→ **Work required**:
A verbatim copy of the lines from the one with "mass 2.5 m_e" through the final line below is required; print it and nothing else.

→ **Data to use**:
Estimates from a network trained on simulations.

According to ML-r2SCAN+rVV10, Br6NaTlZr (space group P-31c) has an E_coh of 3.52 eV per atom.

At the ML-r2SCAN+rVV10 level, C8H6FNO (P21) shows a κ_L,min of 0.9 W/(m K).

According to ML-DFT (r2SCAN), LaMgAuGa (P4/mmm) (remark: probably metallic, and in good metals electrons carry most of the heat) has a κ_L,min of 0.49 W/(m K).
# Approximate values from a learned model for materials that may not exist (not simulated directly)

compound	space group	theory	remark	result
NbLaBaO<sub>5</sub>	P3, #143	ML-r²SCAN	-	mean electron effective mass 2.5 m_e
amorphous Zr68Mo32 oxynitride with 41% N	-	ML-r²SCAN	a learned potential made the glass	static dielectric constant 27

→ **Answer box**:
NbLaBaO<sub>5</sub>	P3, #143	ML-r²SCAN	-	mean electron effective mass 2.5 m_e
amorphous Zr68Mo32 oxynitride with 41% N	-	ML-r²SCAN	a learned potential made the glass	static dielectric constant 27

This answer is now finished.